Description of the task: Using the records below, transcribe word for word the stretch from the line that contains "2. amorphous In-Ga-Zn-O" through the line that contains "3. amorphous In-Ga-Zn-O", both end lines included, and nothing else.

━━━━━ Records supplied ━━━━━

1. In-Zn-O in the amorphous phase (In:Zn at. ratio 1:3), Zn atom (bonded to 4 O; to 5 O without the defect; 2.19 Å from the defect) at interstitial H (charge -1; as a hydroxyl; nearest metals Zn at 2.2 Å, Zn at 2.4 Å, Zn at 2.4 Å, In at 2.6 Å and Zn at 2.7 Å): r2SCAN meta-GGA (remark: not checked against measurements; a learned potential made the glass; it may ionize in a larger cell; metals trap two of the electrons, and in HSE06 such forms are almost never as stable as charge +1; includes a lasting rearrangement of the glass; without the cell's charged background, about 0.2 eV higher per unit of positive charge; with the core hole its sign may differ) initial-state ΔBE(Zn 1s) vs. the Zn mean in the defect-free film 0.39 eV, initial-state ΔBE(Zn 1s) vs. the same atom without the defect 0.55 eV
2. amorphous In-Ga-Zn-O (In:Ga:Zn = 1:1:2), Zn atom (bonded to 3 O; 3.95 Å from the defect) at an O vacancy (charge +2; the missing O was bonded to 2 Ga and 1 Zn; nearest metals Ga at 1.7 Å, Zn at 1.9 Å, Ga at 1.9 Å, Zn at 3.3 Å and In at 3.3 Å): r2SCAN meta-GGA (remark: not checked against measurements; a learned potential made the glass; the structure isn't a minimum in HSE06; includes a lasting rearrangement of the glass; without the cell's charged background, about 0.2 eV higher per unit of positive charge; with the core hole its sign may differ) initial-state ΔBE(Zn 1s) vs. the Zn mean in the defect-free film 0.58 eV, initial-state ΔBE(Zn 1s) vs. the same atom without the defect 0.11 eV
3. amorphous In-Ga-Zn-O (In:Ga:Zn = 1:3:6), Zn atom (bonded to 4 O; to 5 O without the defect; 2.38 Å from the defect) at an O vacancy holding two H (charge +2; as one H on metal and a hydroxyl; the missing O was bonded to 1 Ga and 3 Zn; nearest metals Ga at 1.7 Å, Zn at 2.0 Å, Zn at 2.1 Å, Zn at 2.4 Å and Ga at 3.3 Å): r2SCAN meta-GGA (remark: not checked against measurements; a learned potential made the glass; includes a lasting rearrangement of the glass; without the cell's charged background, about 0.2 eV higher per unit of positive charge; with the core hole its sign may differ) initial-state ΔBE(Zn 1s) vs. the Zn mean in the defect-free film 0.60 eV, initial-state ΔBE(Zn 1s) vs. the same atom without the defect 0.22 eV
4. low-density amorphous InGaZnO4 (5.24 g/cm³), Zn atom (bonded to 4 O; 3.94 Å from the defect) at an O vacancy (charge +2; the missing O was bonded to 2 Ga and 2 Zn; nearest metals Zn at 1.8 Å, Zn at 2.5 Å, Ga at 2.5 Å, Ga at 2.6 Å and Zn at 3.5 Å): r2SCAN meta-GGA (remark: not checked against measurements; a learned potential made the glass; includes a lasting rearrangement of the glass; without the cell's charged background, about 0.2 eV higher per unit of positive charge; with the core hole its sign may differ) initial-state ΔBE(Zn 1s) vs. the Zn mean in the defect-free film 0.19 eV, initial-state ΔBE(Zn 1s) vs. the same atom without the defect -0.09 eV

━━━━━
━━━━━ Records supplied ━━━━━

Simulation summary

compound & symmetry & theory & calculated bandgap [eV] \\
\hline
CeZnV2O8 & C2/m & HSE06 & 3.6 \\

━━━━━

Answer to the exercise:
2. amorphous In-Ga-Zn-O (In:Ga:Zn = 1:1:2), Zn atom (bonded to 3 O; 3.95 Å from the defect) at an O vacancy (charge +2; the missing O was bonded to 2 Ga and 1 Zn; nearest metals Ga at 1.7 Å, Zn at 1.9 Å, Ga at 1.9 Å, Zn at 3.3 Å and In at 3.3 Å): r2SCAN meta-GGA (remark: not checked against measurements; a learned potential made the glass; the structure isn't a minimum in HSE06; includes a lasting rearrangement of the glass; without the cell's charged background, about 0.2 eV higher per unit of positive charge; with the core hole its sign may differ) initial-state ΔBE(Zn 1s) vs. the Zn mean in the defect-free film 0.58 eV, initial-state ΔBE(Zn 1s) vs. the same atom without the defect 0.11 eV
3. amorphous In-Ga-Zn-O (In:Ga:Zn = 1:3:6), Zn atom (bonded to 4 O; to 5 O without the defect; 2.38 Å from the defect) at an O vacancy holding two H (charge +2; as one H on metal and a hydroxyl; the missing O was bonded to 1 Ga and 3 Zn; nearest metals Ga at 1.7 Å, Zn at 2.0 Å, Zn at 2.1 Å, Zn at 2.4 Å and Ga at 3.3 Å): r2SCAN meta-GGA (remark: not checked against measurements; a learned potential made the glass; includes a lasting rearrangement of the glass; without the cell's charged background, about 0.2 eV higher per unit of positive charge; with the core hole its sign may differ) initial-state ΔBE(Zn 1s) vs. the Zn mean in the defect-free film 0.60 eV, initial-state ΔBE(Zn 1s) vs. the same atom without the defect 0.22 eV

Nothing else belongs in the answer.